> Work order:
When a line of the records contains "over", copy it.

> Supplied material:
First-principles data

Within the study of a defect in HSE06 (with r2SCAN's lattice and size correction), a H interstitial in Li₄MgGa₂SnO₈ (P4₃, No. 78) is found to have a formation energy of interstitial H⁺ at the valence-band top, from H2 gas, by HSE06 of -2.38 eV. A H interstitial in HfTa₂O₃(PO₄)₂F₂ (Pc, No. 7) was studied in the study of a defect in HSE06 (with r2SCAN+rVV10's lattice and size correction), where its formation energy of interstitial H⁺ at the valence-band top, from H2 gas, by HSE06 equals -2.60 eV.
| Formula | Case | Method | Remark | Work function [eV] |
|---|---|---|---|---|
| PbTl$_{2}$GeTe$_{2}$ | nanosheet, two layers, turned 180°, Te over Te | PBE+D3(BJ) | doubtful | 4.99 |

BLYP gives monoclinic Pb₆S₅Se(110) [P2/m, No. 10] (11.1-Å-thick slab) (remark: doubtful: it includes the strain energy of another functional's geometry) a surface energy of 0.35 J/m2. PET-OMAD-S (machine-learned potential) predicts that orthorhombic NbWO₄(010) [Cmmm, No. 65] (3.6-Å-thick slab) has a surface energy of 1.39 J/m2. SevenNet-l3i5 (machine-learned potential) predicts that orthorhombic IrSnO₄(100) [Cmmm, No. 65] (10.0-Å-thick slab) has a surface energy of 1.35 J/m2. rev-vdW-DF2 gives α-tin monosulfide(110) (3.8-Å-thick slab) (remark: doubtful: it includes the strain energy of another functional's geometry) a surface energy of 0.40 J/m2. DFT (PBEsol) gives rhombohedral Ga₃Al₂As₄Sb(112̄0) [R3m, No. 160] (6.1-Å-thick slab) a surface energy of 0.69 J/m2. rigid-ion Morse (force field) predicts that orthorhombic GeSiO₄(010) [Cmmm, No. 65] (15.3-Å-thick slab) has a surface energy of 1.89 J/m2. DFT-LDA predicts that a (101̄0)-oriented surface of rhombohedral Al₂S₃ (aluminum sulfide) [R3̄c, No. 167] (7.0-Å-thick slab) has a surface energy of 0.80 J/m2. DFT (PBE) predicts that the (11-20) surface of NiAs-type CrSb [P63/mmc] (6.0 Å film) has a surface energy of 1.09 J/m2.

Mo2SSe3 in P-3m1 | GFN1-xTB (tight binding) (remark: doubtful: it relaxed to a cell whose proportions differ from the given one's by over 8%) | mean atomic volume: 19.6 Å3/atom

> Solution to this exercise:
| PbTl$_{2}$GeTe$_{2}$ | nanosheet, two layers, turned 180°, Te over Te | PBE+D3(BJ) | doubtful | 4.99 |
Mo2SSe3 in P-3m1 | GFN1-xTB (tight binding) (remark: doubtful: it relaxed to a cell whose proportions differ from the given one's by over 8%) | mean atomic volume: 19.6 Å3/atom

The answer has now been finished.